> Problem: A word-for-word repetition of all the entries is required.

> Dataset extract:
compound, symmetry, case, method, remark, result
amorphous Ti0.46La0.43Al0.11Ox, -, -, ML-r2SCAN+rVV10, a learned potential made the glass, formation energy per atom -3.56 eV per atom
Ge3BeS4, P-43m, S on Ge's site, ML-r2SCAN+rVV10 with HSE06 band edges, further charges may be stable, transition level ε(1+/0) measured from the VBM 0.15 eV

Estimates, from a fitted model

Columns: ML-estimated atomic volume [Å³ per atom]; ML-estimated modulus of compression [GPa]; ML-estimated enthalpy of formation [eV per atom]; ML-estimated point of fusion [kelvin]
FeHg2 (space group P6/mmm), 18.5 71 0.13 815
KCa2Sr2F9 (space group R-3m), 15.5 63 -4.1 1380
C8H8Cl2B2O3, 11.5 11 -0.47 450
SrSi2.1Bi0.9, 26 51 -0.39 1203
Cs2ReI6, 42 12 -0.9 875
Rb3Nd3P4S16, 26 26 -1.3 1163
H8C2SeN4Cl2O2, 11.5 13 -0.32 389
TlI3Cu2, 32 19 -0.43 683
NaNbZnO4, 12.4 100 -2.4 1357
MgCd2Ag (space group Fm-3m), 19.3 63 -0.15 835
LiAuH6C4N2F4, 11.0 14 -0.71 439
Ag8H5F2BrN3O, 13.9 47 -0.35 718
SiAu5O3F11 (space group P2/c), 14.6 37 -1.3 631
KNiHSeO5, 12.9 42 -1.3 1013
V5Zn4O15Cl3, 14.1 56 -2.1 1079
FePb2S5, 23 35 -0.41 988
KCoF4 (space group P3121), 14.3 39 -2.5 920
H9SeSC5Cl5O2, 14.4 10 -0.34 345
EuAlPb, 28 40 -0.53 1258
Ca5In3 (space group I4/mcm), 33 32 -0.45 1117
BH4C6TeN2Li3, 13.1 16 -0.29 703
K2ZnGe2O6, 15.2 54 -2.0 1254
Sc0.06Dy0.94, 31 42 -0.05 1535
ZnCo2(AsO4)2, 12.0 100 -1.5 1384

> Answer space:
compound, symmetry, case, method, remark, result
amorphous Ti0.46La0.43Al0.11Ox, -, -, ML-r2SCAN+rVV10, a learned potential made the glass, formation energy per atom -3.56 eV per atom
Ge3BeS4, P-43m, S on Ge's site, ML-r2SCAN+rVV10 with HSE06 band edges, further charges may be stable, transition level ε(1+/0) measured from the VBM 0.15 eV

Estimates, from a fitted model

Columns: ML-estimated atomic volume [Å³ per atom]; ML-estimated modulus of compression [GPa]; ML-estimated enthalpy of formation [eV per atom]; ML-estimated point of fusion [kelvin]
FeHg2 (space group P6/mmm), 18.5 71 0.13 815
KCa2Sr2F9 (space group R-3m), 15.5 63 -4.1 1380
C8H8Cl2B2O3, 11.5 11 -0.47 450
SrSi2.1Bi0.9, 26 51 -0.39 1203
Cs2ReI6, 42 12 -0.9 875
Rb3Nd3P4S16, 26 26 -1.3 1163
H8C2SeN4Cl2O2, 11.5 13 -0.32 389
TlI3Cu2, 32 19 -0.43 683
NaNbZnO4, 12.4 100 -2.4 1357
MgCd2Ag (space group Fm-3m), 19.3 63 -0.15 835
LiAuH6C4N2F4, 11.0 14 -0.71 439
Ag8H5F2BrN3O, 13.9 47 -0.35 718
SiAu5O3F11 (space group P2/c), 14.6 37 -1.3 631
KNiHSeO5, 12.9 42 -1.3 1013
V5Zn4O15Cl3, 14.1 56 -2.1 1079
FePb2S5, 23 35 -0.41 988
KCoF4 (space group P3121), 14.3 39 -2.5 920
H9SeSC5Cl5O2, 14.4 10 -0.34 345
EuAlPb, 28 40 -0.53 1258
Ca5In3 (space group I4/mcm), 33 32 -0.45 1117
BH4C6TeN2Li3, 13.1 16 -0.29 703
K2ZnGe2O6, 15.2 54 -2.0 1254
Sc0.06Dy0.94, 31 42 -0.05 1535
ZnCo2(AsO4)2, 12.0 100 -1.5 1384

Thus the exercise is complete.